→ **PROMPT**: Compute how many lines in the entries below include the string "relaxed". Only the number is wanted.

Collected data entries
Cl -1.804 11.424 7.513
Cl 1.804 11.428 7.515
Cl 5.405 11.441 7.519
Cl 9.005 11.442 7.516
Cl 12.602 11.439 7.512
Cl -9.006 11.454 7.521
Cl -0.001 14.549 7.504
Cl -3.607 14.561 7.516
Cl 3.596 14.564 7.516
Cl 7.189 14.572 7.513
Cl 1.803 17.682 7.509
Zr -1.799 1.042 9.304
Zr 1.802 1.046 9.3
Zr -7.233 4.175 9.296
Zr -3.623 4.169 9.292
Zr 0.005 4.159 9.3
Zr 3.621 4.171 9.306
Zr 7.22 4.171 9.318
Zr -12.624 7.287 9.314
Zr -9.026 7.294 9.311
Zr -5.419 7.287 9.306
Zr -1.803 7.27 9.314
Zr 1.809 7.275 9.315
Zr 5.42 7.288 9.318
Zr 9.027 7.293 9.328
Zr -10.815 10.413 9.315
Zr -7.211 10.41 9.314
Zr -3.608 10.39 9.311
Zr 0.002 10.383 9.311
Zr 3.608 10.397 9.314
Zr 7.212 10.409 9.319
Zr 10.815 10.414 9.316
Zr -5.398 13.526 9.319
Zr -1.803 13.496 9.296
Zr 1.799 13.51 9.305
Zr 5.392 13.527 9.311
Zr -3.593 16.643 9.316
Zr -0.003 16.625 9.292
N -1.811 3.125 9.74
N -0.002 18.716 9.74
N -5.43 3.134 9.758
N 1.813 3.128 9.761
N 5.417 3.129 9.773
N -3.614 6.239 9.766
N 0.003 6.223 9.777
N 3.616 6.248 9.773
N -7.225 6.254 9.764
N 7.227 6.253 9.782
N -1.804 9.345 9.773
N 1.808 9.35 9.774
N -12.628 9.375 9.777
N -9.018 9.375 9.774
N -5.414 9.362 9.77
N 5.416 9.366 9.777
N 9.03 9.379 9.789
N 12.621 9.367 9.779
N -7.199 12.491 9.777
N -3.607 12.47 9.769
N 0.001 12.463 9.764
N 3.598 12.478 9.77
N 7.194 12.488 9.769
N -5.382 15.615 9.789
N -1.803 15.578 9.758
N 1.794 15.597 9.766
N 5.388 15.612 9.773
N -1.789 1.048 11.512
N 1.782 1.056 11.498
N 0.004 4.137 11.498
N -7.231 4.177 11.47
N -3.634 4.159 11.479
N 3.616 4.168 11.479
N 7.216 4.169 11.488
N -9.026 7.292 11.481
N -5.416 7.281 11.478
N -1.806 7.257 11.49
N 1.804 7.267 11.489
N 5.417 7.286 11.488
N 9.03 7.294 11.497
N -10.824 10.413 11.489
N -7.212 10.408 11.484
N -3.604 10.389 11.481
N 0 10.384 11.481
N 3.605 10.397 11.484
N 7.219 10.409 11.49
N 10.843 10.436 11.51
N -5.395 13.531 11.49
N -1.8 13.496 11.47
N 1.795 13.515 11.478
N 5.393 13.531 11.482
N -0.017 16.62 11.479
N -3.559 16.656 11.51
N 3.58 16.654 11.49
Zr 1.822 3.133 11.912
Zr 5.416 3.132 11.939
Zr -5.446 3.157 11.908
Zr -1.817 3.158 11.887
Zr -3.624 6.246 11.931
Zr 0.006 6.237 11.94
Zr 3.618 6.246 11.939
Zr 7.221 6.25 11.945
Zr -7.227 6.257 11.931
Zr -1.804 9.348 11.938
Zr -12.615 9.371 11.94
Zr -9.016 9.372 11.94
Zr -5.413 9.363 11.937
Zr 1.806 9.353 11.94
Zr 5.412 9.366 11.943
Zr 12.615 9.364 11.921
Zr -7.201 12.488 11.943
Zr -3.605 12.466 11.936
Zr 0.003 12.46 11.931
Zr 3.6 12.477 11.937
Zr 7.191 12.492 11.936
Zr -1.791 15.551 11.908
Zr 1.796 15.585 11.931
Zr 5.391 15.611 11.938
Zr 0.024 18.694 11.886
Zr 9.02 9.376 11.951
Zr -5.389 15.607 11.951
Cl -9.019 5.209 13.734
Cl -5.412 5.193 13.736
Cl 5.409 5.203 13.742
Cl -10.828 8.33 13.74
Cl -7.216 8.323 13.736
Cl -3.609 8.307 13.736
Cl -0.002 8.305 13.74
Cl 3.606 8.316 13.74
Cl 7.221 8.332 13.744
Cl 10.838 8.338 13.749
Cl -9.014 11.448 13.74
Cl -5.402 11.441 13.739
Cl -1.801 11.431 13.734
Cl 1.798 11.436 13.736
Cl 5.405 11.448 13.739
Cl 9.029 11.464 13.741
Cl -7.192 14.571 13.744
Cl -3.576 14.571 13.741
Cl -0.01 14.564 13.736
Cl 3.587 14.568 13.736
Cl 3.565 2.085 13.751
Cl -1.789 5.154 13.764
Cl 1.786 5.166 13.751
Cl -14.45 8.358 13.764
Cl -3.479 2.052 13.916
Cl 14.452 8.445 13.915
Zr -0.923 1.547 14.496

A slab (Cl53N54Zr55, charge +2, net moment 3 μB), relaxed in HSE06:
162
Lattice="16.2183 9.3637 0 -16.2183 9.3637 0 0 0 22" pbc="T T F"
Cl -0.01 2.075 7.547
Cl 3.585 2.08 7.527
Cl 1.791 5.186 7.527
Cl 5.435 5.219 7.497
Cl -10.841 8.322 7.548
Cl -7.203 8.307 7.542
Cl -0.016 8.298 7.548
Cl 3.616 8.348 7.51
Cl 7.258 8.363 7.536
Cl -8.982 11.442 7.51
Cl -5.364 11.436 7.546
Cl 1.79 11.457 7.542
Cl 5.42 11.485 7.546
Cl -7.149 14.589 7.536
Cl -9.043 5.227 7.574
Cl -5.4 5.174 7.584
Cl -1.815 5.16 7.594
Cl -3.59 8.277 7.57
Cl 14.414 8.335 7.589
Cl 10.89 8.368 7.613
Cl -1.797 11.404 7.574
Cl 12.623 11.436 7.589
Cl 9.055 11.476 7.595
Cl -3.554 14.589 7.595
Cl -0.021 14.585 7.584
Cl 3.571 14.601 7.57
Cl 1.759 17.697 7.594
Zr 1.804 1.058 9.342
Zr 0.016 4.155 9.342
Zr 3.645 4.185 9.278
Zr 7.245 4.182 9.289
Zr -9.041 7.296 9.341
Zr -5.437 7.284 9.33
Zr 1.839 7.3 9.286
Zr 5.442 7.305 9.289
Zr 9.04 7.3 9.337
Zr -10.779 10.427 9.286
Zr -7.188 10.41 9.309
Zr -0.005 10.371 9.341
Zr 3.619 10.418 9.309
Zr 7.219 10.43 9.336
Zr 14.41 10.4 9.318
Zr -5.378 13.522 9.336
Zr 1.787 13.498 9.331
Zr -3.606 4.147 9.396
Zr -7.216 4.176 9.366
Zr -1.803 7.241 9.365
Zr -12.651 7.303 9.365
Zr 12.634 7.294 9.413
Zr -3.589 10.376 9.351
Zr 10.832 10.416 9.413
Zr -1.793 13.512 9.366
Zr 5.389 13.552 9.351
Zr -0.014 16.652 9.396
N 5.436 3.141 9.731
N 3.636 6.259 9.731
N -0.043 0.033 9.819
N -1.795 3.068 9.819
N 1.818 3.13 9.777
N -3.632 6.223 9.819
N 0.034 6.234 9.779
N -10.879 6.284 9.828
N -7.243 6.25 9.8
N 7.235 6.258 9.75
N -1.799 9.285 9.828
N -12.605 9.397 9.779
N -8.995 9.37 9.763
N -5.397 9.359 9.783
N 1.815 9.373 9.763
N 5.421 9.382 9.761
N 9.028 9.387 9.81
N -7.185 12.488 9.761
N -3.582 12.461 9.806
N -0.011 12.451 9.8
N 3.604 12.495 9.783
N 7.199 12.516 9.806
N -5.378 15.61 9.81
N 1.772 15.592 9.819
N -5.382 3.138 9.864
N 12.682 9.403 9.908
N -1.776 15.619 9.864
N 3.644 4.185 11.43
N 1.865 7.301 11.441
N 5.433 7.301 11.444
N -10.765 10.449 11.441
N -8.981 13.539 11.444
N -7.218 4.175 11.52
N 0.036 4.194 11.539
N -9.046 7.298 11.496
N -5.453 7.3 11.485
N 9.013 7.285 11.479
N -14.37 10.419 11.539
N -7.201 10.411 11.466
N -3.584 10.368 11.504
N -0.005 10.365 11.496
N 3.614 10.407 11.466
N 7.205 10.424 11.486
N -5.391 13.512 11.486
N -1.795 13.51 11.52
N 1.793 13.476 11.485
N 5.385 13.561 11.504
N -3.554 4.169 11.638
N -1.796 7.162 11.577
N -12.715 7.348 11.577
N 10.798 10.427 11.562
N -3.591 16.623 11.562
N 0.031 16.686 11.638
Zr -1.749 3.164 11.932
Zr 1.887 3.17 11.891
Zr 5.453 3.159 11.891
Zr -3.686 6.272 11.921
Zr 0.107 6.279 11.884
Zr 3.66 6.264 11.891
Zr 7.223 6.251 11.907
Zr -16.155 9.388 11.932
Zr -12.529 9.438 11.884
Zr -8.992 9.385 11.92
Zr -5.416 9.375 11.938
Zr 1.829 9.369 11.92
Zr 5.415 9.372 11.917
Zr -7.197 12.488 11.917
Zr 3.609 12.471 11.938
Zr 1.787 15.521 11.921
Zr -5.446 3.146 11.999
Zr -10.849 6.273 11.97
Zr -7.25 6.262 11.951
Zr -1.794 9.317 11.97
Zr 8.984 9.365 11.955
N 14.391 10.39 12.003
Zr -0.004 12.439 11.951
Zr -3.602 12.455 11.952
Zr 7.183 12.501 11.952
Zr -5.418 15.583 11.955
Zr -1.801 15.56 11.999
Zr 12.536 9.318 12.065
Cl 3.629 2.119 13.705
Cl -9.043 5.234 13.743
Cl 1.848 5.205 13.705
Cl 5.423 5.212 13.693
Cl -7.225 8.342 13.729
Cl -3.604 8.272 13.747
Cl 0.034 8.262 13.734
Cl 3.624 8.318 13.702
Cl 7.19 8.324 13.716
Cl -10.848 8.383 13.734
Cl -5.408 11.427 13.728
Cl -1.791 11.4 13.743
Cl 1.809 11.421 13.729
Cl -9.005 11.465 13.702
Cl 5.391 11.452 13.728
Cl -7.217 14.55 13.716
Cl 3.56 14.591 13.747
Cl -5.406 5.223 13.771
Cl 10.699 8.258 13.763
Cl 8.952 11.469 13.754
Cl -3.612 14.503 13.753
Cl 0.018 14.555 13.771
Cl 14.02 8.15 14.148
Cl 12.266 11.188 14.148
Zr -1.458 1.24 14.261
Cl -1.258 3.736 14.503
Cl -15.414 9.528 14.503

A slab (Cl53N54Zr55, charge +2, net moment 1 μB), relaxed in HSE06:
162
Lattice="16.2183 9.3637 0 -16.2183 9.3637 0 0 0 22" pbc="T T F"
Cl -0.017 2.071 7.535
Cl 3.589 2.08 7.52
Cl 1.794 5.19 7.52
Cl 5.43 5.216 7.503
Cl -10.828 8.314 7.538
Cl -7.201 8.305 7.54
Cl -0.016 8.315 7.538
Cl 3.616 8.348 7.51
Cl 7.248 8.358 7.536
Cl -8.982 11.442 7.51
Cl -5.369 11.437 7.547
Cl 1.79 11.46 7.54
Cl 5.418 11.481 7.546
Cl -7.158 14.583 7.536
Cl -9.041 5.221 7.571
Cl -5.403 5.174 7.578
Cl -1.82 5.166 7.582
Cl -3.594 8.282 7.564
Cl 14.411 8.332 7.586
Cl 10.871 8.357 7.598
Cl -1.801 11.409 7.571
Cl 12.619 11.435 7.586
Cl 9.047 11.474 7.588
Cl -3.56 14.583 7.588
Cl -0.022 14.583 7.578
Cl 3.573 14.596 7.564
Cl 1.762 17.689 7.582
Zr 1.813 1.054 9.32
Zr 0.017 4.165 9.32
Zr 3.631 4.177 9.287
Zr 7.236 4.177 9.292
Zr -9.038 7.292 9.337
Zr -5.436 7.282 9.326
Zr 1.837 7.305 9.28
Zr 5.434 7.299 9.292
Zr 9.031 7.295 9.332
Zr -10.776 10.424 9.28
Zr -7.189 10.408 9.31
Zr -3.591 10.378 9.348
Zr -0.006 10.375 9.337
Zr 3.617 10.419 9.31
Zr 7.214 10.426 9.335
Zr 14.398 10.394 9.327
Zr -5.384 13.52 9.335
Zr 1.786 13.5 9.326
Zr 5.39 13.549 9.348
Zr -3.601 4.144 9.389
Zr -7.215 4.174 9.361
Zr -1.806 7.248 9.353
Zr 10.821 10.415 9.395
Zr -1.795 13.513 9.361
Zr -3.59 16.648 9.395
Zr -0.014 16.658 9.389
Zr 3.572 16.661 9.353
N 5.427 3.14 9.734
N 3.63 6.251 9.733
N -0.038 0.055 9.808
N -1.773 3.061 9.808
N 1.798 3.119 9.77
N -7.24 6.247 9.798
N -3.635 6.218 9.81
N -10.875 6.281 9.823
N 0.031 6.257 9.761
N 7.228 6.254 9.753
N -1.8 9.291 9.823
N -12.586 9.384 9.761
N -8.993 9.365 9.762
N -5.397 9.358 9.783
N 1.812 9.378 9.762
N 5.417 9.379 9.764
N 9.023 9.382 9.804
N -7.189 12.486 9.764
N -3.585 12.463 9.805
N -0.012 12.455 9.797
N 3.604 12.496 9.783
N 7.199 12.512 9.805
N -5.384 15.608 9.804
N 1.766 15.592 9.81
N -5.382 3.143 9.855
N 12.649 9.384 9.886
N -1.772 15.616 9.855
N 3.624 4.173 11.434
N 7.226 4.173 11.447
N 1.86 7.306 11.437
N 5.424 7.293 11.447
N -10.763 10.443 11.437
N -7.211 4.173 11.516
N 0.033 4.219 11.501
N -9.045 7.295 11.493
N -5.449 7.293 11.481
N 9.011 7.283 11.475
N -14.35 10.404 11.501
N -7.199 10.409 11.467
N -3.587 10.372 11.502
N -0.007 10.367 11.493
N 3.613 10.41 11.467
N 7.202 10.422 11.486
N 10.794 10.424 11.546
N -5.394 13.511 11.486
N -1.794 13.517 11.516
N 1.789 13.483 11.481
N 5.387 13.556 11.502
N -3.596 16.621 11.546
N -3.554 4.164 11.617
N -1.8 7.171 11.564
N -12.71 7.341 11.564
N 0.027 16.689 11.617
Zr 0.063 0.058 11.92
Zr -1.72 3.147 11.92
Zr 1.835 3.14 11.899
Zr 5.434 3.153 11.893
Zr 7.217 6.247 11.908
Zr -7.248 6.259 11.949
Zr -3.679 6.263 11.915
Zr 0.099 6.283 11.872
Zr 3.646 6.251 11.893
Zr -12.53 9.43 11.872
Zr -8.992 9.382 11.92
Zr -5.414 9.371 11.937
Zr 1.827 9.37 11.92
Zr 5.41 9.367 11.919
N 14.368 10.376 11.892
Zr -0.005 12.442 11.949
Zr -7.204 12.486 11.919
Zr 3.606 12.474 11.937
Zr 1.782 15.531 11.915
Zr -5.434 3.144 11.992
Zr -10.848 6.269 11.966
Zr -1.797 9.32 11.966
Zr 12.528 9.314 12.032
Zr 8.981 9.363 11.952
Zr -3.603 12.46 11.952
Zr 7.187 12.499 11.952
Zr -5.421 15.582 11.952
Zr -1.796 15.57 11.992
Cl 3.618 2.103 13.699
Cl -9.039 5.229 13.74
Cl 1.828 5.203 13.699
Cl 5.414 5.207 13.692
Cl -7.223 8.337 13.726
Cl -3.604 8.271 13.742
Cl 0.028 8.268 13.727
Cl 3.618 8.317 13.702
Cl 7.188 8.321 13.715
Cl -10.847 8.375 13.727
Cl -5.408 11.428 13.725
Cl -1.793 11.406 13.74
Cl 1.806 11.425 13.726
Cl -9.009 11.459 13.702
Cl 5.391 11.451 13.725
Cl 8.966 11.465 13.75
Cl -7.22 14.549 13.715
Cl 3.559 14.592 13.742
Cl -5.401 5.218 13.764
Cl 10.702 8.26 13.754
Cl -3.609 14.517 13.75
Cl 0.017 14.562 13.764
Cl 14.045 8.218 14.093
Cl 12.338 11.176 14.093
Zr -1.311 1.324 14.211
Cl -1.325 3.813 14.497
Cl -15.381 9.431 14.497

A slab (Cl53N54Zr55, charge +1, net moment 2 μB), relaxed in HSE06:
162
Lattice="16.2183 9.3637 0 -16.2183 9.3637 0 0 0 22" pbc="T T F"
Cl -0.019 2.07 7.548
Cl 3.595 2.079 7.516
Cl 1.796 5.194 7.516
Cl 5.429 5.215 7.498
Cl -10.817 8.31 7.531
Cl -7.195 8.305 7.536
Cl -0.013 8.325 7.531
Cl 3.616 8.351 7.505
Cl 7.242 8.355 7.531
Cl -8.98 11.44 7.505
Cl -5.368 11.438 7.542
Cl 1.793 11.464 7.536
Cl 5.42 11.48 7.542
Cl -7.164 14.578 7.531
Cl -9.035 5.218 7.568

→ **EXPECTED ANSWER**: 3